**How to complete this task:** In the listing that follows, the lines starting at the one containing "stable | 0.30 |" and ending at the one containing "53 1700 10.96" are to be returned exactly, both boundary lines included, and no others.

**Listed records:**
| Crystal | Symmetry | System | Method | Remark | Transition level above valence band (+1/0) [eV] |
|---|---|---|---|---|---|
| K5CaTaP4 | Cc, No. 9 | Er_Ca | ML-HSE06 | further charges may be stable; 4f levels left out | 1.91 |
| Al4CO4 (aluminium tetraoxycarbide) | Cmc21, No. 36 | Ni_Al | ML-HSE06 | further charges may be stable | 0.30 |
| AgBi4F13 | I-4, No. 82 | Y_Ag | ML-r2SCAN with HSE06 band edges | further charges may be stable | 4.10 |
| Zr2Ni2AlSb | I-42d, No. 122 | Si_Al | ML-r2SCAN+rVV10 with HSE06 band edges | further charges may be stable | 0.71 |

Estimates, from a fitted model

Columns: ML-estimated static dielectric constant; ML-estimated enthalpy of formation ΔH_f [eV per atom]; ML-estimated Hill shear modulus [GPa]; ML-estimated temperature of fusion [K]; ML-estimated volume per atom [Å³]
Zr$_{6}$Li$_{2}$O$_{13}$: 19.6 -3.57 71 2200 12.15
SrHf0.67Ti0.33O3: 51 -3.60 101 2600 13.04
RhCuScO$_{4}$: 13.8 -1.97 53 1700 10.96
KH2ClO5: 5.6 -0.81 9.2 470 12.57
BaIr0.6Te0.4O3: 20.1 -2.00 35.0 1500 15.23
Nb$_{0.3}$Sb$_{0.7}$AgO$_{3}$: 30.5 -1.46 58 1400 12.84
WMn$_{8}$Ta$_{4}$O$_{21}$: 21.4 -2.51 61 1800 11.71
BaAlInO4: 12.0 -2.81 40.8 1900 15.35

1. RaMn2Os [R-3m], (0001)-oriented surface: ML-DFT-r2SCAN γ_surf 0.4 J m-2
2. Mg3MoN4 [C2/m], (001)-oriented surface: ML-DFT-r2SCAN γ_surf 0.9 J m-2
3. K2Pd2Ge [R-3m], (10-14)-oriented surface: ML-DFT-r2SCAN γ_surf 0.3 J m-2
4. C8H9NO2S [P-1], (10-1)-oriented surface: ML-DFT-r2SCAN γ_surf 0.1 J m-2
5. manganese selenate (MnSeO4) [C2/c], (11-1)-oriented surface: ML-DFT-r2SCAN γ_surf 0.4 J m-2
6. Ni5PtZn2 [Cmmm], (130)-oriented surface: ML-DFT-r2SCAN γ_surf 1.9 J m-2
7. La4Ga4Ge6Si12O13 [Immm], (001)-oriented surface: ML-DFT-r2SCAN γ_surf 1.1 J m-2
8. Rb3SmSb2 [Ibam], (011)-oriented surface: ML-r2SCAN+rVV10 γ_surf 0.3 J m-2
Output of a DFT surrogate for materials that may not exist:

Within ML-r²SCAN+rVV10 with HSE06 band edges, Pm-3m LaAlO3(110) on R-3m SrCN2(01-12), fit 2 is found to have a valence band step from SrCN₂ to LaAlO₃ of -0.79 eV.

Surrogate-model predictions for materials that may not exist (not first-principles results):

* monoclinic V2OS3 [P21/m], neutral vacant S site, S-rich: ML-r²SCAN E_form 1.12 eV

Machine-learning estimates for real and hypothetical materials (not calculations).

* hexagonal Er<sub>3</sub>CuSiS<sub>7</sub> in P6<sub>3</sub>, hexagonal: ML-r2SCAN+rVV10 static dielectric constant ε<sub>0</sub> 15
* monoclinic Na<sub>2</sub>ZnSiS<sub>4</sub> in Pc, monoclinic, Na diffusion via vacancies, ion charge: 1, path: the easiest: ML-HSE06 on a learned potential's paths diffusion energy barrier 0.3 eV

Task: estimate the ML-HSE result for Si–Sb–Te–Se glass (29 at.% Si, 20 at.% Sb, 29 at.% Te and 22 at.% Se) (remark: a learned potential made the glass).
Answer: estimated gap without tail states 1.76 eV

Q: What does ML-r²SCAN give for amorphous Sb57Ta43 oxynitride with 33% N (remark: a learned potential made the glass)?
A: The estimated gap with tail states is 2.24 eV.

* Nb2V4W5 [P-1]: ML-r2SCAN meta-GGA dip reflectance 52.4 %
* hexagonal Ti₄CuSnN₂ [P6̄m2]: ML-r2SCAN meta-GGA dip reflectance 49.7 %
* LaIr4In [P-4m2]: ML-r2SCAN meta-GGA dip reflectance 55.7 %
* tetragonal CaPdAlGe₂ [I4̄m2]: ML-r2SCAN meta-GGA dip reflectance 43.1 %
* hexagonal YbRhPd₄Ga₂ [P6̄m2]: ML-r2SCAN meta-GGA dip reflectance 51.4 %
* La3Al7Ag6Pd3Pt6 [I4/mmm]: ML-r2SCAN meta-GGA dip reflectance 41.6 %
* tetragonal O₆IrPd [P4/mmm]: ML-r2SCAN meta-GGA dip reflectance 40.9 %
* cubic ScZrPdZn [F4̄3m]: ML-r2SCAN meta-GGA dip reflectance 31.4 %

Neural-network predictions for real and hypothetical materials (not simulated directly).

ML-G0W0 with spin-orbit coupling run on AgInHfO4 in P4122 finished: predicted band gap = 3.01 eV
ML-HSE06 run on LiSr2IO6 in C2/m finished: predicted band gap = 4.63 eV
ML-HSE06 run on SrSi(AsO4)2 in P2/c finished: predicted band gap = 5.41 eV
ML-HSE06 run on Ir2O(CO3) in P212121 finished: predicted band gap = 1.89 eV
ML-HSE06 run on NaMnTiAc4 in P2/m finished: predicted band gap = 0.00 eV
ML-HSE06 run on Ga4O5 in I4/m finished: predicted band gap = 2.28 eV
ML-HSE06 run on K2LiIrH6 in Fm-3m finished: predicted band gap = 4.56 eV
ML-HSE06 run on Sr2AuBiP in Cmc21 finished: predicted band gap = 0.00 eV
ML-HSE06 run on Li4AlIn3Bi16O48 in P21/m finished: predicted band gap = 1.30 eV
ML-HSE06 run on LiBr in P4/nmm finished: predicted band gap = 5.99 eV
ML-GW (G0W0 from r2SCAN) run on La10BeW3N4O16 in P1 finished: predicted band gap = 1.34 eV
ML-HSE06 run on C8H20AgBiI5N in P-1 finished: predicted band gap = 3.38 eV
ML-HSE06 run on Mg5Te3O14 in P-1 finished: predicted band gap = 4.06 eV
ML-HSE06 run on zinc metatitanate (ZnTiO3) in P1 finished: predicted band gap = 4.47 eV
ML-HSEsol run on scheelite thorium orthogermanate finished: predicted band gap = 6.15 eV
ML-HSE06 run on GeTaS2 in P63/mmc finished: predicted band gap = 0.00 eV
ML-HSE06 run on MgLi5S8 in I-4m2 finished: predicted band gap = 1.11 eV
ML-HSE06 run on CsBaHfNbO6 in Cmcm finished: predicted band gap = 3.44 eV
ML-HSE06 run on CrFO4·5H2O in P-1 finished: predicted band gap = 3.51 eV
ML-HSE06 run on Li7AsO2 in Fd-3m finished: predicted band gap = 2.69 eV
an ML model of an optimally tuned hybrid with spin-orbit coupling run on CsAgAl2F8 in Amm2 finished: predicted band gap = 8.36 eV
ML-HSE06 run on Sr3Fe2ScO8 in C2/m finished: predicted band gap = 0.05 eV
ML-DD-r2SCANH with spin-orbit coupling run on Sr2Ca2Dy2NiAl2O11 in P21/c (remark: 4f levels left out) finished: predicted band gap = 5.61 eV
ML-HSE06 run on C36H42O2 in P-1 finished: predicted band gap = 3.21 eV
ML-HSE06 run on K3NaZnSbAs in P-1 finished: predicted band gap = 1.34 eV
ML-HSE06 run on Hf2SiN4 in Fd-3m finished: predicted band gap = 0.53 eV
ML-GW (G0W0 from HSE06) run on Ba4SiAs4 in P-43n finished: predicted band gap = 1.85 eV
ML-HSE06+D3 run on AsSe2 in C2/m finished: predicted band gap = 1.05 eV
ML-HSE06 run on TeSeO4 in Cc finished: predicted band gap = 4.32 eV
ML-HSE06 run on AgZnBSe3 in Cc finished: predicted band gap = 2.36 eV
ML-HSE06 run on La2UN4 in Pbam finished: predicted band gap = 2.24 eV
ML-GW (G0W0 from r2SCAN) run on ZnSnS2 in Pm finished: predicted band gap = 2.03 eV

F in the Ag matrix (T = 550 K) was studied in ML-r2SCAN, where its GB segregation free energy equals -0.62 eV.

**Response to this exercise:**
| Al4CO4 (aluminium tetraoxycarbide) | Cmc21, No. 36 | Ni_Al | ML-HSE06 | further charges may be stable | 0.30 |
| AgBi4F13 | I-4, No. 82 | Y_Ag | ML-r2SCAN with HSE06 band edges | further charges may be stable | 4.10 |
| Zr2Ni2AlSb | I-42d, No. 122 | Si_Al | ML-r2SCAN+rVV10 with HSE06 band edges | further charges may be stable | 0.71 |

Estimates, from a fitted model

Columns: ML-estimated static dielectric constant; ML-estimated enthalpy of formation ΔH_f [eV per atom]; ML-estimated Hill shear modulus [GPa]; ML-estimated temperature of fusion [K]; ML-estimated volume per atom [Å³]
Zr$_{6}$Li$_{2}$O$_{13}$: 19.6 -3.57 71 2200 12.15
SrHf0.67Ti0.33O3: 51 -3.60 101 2600 13.04
RhCuScO$_{4}$: 13.8 -1.97 53 1700 10.96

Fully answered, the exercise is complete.